### WORK ITEM
Return, exactly and in full, the lines of the records below starting at the one with "We report the" and ending at the one with "Note that the", and no other lines.

Segment Start: RECORDS SHOWN

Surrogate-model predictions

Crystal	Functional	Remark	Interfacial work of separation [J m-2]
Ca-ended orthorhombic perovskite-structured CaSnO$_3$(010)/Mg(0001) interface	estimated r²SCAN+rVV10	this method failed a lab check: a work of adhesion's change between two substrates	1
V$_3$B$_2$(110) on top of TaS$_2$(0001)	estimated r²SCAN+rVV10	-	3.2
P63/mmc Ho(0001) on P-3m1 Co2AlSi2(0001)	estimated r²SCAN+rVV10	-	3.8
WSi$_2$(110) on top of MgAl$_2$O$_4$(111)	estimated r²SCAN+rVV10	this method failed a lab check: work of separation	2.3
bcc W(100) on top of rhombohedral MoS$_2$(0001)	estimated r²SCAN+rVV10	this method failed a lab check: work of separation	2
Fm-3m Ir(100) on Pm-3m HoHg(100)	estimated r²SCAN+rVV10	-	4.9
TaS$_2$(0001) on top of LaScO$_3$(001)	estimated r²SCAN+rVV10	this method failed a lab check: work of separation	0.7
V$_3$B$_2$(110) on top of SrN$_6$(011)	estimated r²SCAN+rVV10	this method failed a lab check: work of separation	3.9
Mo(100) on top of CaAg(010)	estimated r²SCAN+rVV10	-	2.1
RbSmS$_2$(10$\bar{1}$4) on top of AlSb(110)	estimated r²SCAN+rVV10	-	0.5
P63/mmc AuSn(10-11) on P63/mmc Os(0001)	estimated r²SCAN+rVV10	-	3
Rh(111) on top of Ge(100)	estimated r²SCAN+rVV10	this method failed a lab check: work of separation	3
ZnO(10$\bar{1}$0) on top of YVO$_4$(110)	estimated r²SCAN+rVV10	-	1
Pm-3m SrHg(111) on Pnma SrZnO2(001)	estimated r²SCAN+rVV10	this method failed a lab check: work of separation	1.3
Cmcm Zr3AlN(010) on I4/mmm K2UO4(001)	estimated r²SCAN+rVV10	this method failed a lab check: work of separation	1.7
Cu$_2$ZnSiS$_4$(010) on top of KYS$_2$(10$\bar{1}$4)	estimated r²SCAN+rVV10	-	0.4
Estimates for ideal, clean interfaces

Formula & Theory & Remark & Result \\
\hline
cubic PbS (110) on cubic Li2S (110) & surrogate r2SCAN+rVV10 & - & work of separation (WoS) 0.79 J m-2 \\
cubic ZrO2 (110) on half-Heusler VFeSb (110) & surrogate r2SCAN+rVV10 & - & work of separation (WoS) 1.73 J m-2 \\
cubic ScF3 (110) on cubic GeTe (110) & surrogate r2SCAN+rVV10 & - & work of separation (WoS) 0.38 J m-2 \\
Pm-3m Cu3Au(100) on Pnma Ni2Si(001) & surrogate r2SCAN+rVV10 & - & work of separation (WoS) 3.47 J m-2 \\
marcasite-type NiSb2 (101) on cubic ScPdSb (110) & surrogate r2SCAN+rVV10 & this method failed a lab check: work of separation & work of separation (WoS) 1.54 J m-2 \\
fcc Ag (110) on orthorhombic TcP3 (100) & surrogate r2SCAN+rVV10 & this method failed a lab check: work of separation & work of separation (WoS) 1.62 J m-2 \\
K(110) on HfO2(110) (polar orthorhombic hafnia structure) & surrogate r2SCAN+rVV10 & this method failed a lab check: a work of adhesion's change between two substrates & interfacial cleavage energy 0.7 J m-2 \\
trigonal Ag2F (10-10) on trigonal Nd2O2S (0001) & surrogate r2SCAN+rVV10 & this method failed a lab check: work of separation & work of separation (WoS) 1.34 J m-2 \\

Segment End: RECORDS SHOWN
Segment Start: RECORDS SHOWN

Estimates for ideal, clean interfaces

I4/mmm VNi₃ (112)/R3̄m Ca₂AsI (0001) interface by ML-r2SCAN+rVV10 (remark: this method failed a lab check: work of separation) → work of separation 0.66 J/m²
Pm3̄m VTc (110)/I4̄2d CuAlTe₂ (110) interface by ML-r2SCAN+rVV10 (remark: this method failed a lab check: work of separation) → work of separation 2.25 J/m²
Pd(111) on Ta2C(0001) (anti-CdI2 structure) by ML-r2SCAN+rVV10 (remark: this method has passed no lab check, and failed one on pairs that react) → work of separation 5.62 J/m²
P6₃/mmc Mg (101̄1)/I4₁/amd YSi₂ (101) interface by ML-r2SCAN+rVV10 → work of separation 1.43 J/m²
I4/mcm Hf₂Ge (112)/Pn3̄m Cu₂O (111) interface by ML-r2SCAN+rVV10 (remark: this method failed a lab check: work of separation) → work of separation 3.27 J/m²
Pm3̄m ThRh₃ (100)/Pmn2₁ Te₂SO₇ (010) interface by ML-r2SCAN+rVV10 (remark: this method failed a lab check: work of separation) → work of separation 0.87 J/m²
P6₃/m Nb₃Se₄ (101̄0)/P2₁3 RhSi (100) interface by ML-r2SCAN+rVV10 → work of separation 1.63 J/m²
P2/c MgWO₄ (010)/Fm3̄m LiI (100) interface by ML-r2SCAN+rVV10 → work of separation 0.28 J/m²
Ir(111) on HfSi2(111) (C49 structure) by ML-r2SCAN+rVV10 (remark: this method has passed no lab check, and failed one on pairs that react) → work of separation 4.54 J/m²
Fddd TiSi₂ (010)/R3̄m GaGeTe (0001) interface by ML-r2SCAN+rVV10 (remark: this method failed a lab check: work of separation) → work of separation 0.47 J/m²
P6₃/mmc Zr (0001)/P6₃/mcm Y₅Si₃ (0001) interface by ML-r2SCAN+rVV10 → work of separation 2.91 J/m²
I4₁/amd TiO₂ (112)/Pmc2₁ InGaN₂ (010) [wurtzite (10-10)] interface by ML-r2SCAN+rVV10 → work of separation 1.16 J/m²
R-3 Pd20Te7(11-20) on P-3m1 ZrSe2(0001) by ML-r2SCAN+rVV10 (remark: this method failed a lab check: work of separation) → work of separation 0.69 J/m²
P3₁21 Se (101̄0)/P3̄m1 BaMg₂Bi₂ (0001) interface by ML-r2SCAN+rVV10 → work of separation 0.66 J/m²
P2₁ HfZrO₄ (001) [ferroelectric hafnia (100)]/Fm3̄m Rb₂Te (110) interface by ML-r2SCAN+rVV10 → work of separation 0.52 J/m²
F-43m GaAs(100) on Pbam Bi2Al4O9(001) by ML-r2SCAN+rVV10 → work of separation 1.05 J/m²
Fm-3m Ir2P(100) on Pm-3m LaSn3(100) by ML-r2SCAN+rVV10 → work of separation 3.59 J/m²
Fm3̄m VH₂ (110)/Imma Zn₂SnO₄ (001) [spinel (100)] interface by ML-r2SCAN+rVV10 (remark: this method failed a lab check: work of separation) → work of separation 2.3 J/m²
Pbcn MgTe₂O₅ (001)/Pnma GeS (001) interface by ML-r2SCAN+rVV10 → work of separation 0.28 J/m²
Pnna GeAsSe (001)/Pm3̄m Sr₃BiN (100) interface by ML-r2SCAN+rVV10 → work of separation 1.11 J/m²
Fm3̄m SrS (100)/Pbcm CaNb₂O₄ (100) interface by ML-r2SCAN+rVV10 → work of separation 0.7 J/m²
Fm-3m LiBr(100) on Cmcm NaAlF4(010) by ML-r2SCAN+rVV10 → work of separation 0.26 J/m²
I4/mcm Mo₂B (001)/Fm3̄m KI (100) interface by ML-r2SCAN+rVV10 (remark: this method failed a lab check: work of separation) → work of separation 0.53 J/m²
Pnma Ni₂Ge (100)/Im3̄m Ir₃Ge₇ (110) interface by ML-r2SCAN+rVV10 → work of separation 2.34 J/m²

Segment End: RECORDS SHOWN
Segment Start: RECORDS SHOWN

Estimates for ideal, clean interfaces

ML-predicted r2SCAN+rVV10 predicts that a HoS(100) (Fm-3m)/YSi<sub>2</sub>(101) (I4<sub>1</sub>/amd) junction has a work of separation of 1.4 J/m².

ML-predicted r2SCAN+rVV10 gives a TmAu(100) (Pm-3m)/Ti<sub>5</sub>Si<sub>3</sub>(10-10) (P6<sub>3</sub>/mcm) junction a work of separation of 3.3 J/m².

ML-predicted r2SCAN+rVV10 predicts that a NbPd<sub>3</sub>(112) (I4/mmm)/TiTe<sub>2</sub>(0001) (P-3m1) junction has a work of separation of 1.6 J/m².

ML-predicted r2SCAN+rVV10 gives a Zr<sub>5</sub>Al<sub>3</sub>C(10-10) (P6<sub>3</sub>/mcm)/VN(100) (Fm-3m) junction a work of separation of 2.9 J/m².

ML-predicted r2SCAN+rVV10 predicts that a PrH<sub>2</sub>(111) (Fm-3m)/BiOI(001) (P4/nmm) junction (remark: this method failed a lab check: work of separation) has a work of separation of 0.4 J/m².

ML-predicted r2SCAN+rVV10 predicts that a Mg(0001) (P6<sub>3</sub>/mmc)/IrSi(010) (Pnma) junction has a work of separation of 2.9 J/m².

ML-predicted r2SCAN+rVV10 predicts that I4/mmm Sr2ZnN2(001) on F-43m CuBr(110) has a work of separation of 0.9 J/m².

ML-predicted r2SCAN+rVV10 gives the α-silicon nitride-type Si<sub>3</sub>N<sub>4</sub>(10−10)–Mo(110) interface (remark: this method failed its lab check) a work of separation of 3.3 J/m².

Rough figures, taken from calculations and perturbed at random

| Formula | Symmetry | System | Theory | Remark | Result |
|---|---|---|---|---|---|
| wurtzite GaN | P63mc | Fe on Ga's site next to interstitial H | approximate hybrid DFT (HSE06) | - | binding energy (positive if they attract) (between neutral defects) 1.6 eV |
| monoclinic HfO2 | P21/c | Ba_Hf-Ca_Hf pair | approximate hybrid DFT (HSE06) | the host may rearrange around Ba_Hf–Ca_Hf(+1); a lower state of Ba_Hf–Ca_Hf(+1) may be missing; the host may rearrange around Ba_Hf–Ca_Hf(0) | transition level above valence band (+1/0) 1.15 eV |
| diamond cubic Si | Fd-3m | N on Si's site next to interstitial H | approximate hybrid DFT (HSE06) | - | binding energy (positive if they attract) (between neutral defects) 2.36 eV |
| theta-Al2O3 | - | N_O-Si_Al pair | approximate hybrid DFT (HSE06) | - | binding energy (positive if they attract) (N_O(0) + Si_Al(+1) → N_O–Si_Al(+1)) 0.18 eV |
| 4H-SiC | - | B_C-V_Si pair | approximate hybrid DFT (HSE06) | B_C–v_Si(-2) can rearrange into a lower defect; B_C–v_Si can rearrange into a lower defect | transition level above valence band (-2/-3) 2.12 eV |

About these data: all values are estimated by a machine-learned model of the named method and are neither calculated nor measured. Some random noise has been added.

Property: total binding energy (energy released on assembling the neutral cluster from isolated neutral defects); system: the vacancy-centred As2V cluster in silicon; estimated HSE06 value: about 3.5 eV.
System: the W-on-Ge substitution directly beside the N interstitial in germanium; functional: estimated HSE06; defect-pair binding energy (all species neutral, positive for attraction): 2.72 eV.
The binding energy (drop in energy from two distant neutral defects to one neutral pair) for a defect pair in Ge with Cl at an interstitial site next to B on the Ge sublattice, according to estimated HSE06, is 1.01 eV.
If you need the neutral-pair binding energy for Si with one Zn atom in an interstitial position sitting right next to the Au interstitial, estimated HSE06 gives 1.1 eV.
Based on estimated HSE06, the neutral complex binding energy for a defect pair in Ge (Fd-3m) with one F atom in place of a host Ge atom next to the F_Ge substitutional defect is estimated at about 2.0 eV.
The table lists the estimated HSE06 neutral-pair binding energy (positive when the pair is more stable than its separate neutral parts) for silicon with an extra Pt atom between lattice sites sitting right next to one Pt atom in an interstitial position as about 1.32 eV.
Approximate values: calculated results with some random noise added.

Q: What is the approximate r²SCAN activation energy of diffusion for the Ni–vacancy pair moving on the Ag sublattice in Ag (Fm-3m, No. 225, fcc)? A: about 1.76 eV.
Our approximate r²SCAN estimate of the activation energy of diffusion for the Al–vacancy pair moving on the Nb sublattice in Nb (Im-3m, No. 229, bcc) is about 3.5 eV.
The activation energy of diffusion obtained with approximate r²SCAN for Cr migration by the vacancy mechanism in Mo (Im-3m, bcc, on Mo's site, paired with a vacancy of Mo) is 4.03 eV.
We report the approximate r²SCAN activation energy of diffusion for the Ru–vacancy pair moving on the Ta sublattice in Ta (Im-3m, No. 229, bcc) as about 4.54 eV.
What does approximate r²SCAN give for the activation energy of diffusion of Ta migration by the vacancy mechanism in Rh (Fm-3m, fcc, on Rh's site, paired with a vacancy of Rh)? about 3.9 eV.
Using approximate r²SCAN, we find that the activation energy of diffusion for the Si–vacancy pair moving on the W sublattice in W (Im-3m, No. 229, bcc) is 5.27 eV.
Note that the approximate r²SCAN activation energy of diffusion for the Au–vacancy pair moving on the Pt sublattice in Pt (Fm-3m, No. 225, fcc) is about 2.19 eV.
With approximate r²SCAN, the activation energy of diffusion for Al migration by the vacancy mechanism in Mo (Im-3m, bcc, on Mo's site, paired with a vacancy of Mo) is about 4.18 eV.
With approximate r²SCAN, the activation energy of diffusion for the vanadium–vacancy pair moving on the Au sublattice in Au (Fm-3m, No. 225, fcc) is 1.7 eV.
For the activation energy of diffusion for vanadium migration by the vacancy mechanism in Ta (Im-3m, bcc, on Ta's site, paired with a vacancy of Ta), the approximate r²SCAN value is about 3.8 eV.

Segment End: RECORDS SHOWN

### SOLUTION TO THIS EXERCISE
We report the approximate r²SCAN activation energy of diffusion for the Ru–vacancy pair moving on the Ta sublattice in Ta (Im-3m, No. 229, bcc) as about 4.54 eV.
What does approximate r²SCAN give for the activation energy of diffusion of Ta migration by the vacancy mechanism in Rh (Fm-3m, fcc, on Rh's site, paired with a vacancy of Rh)? about 3.9 eV.
Using approximate r²SCAN, we find that the activation energy of diffusion for the Si–vacancy pair moving on the W sublattice in W (Im-3m, No. 229, bcc) is 5.27 eV.
Note that the approximate r²SCAN activation energy of diffusion for the Au–vacancy pair moving on the Pt sublattice in Pt (Fm-3m, No. 225, fcc) is about 2.19 eV.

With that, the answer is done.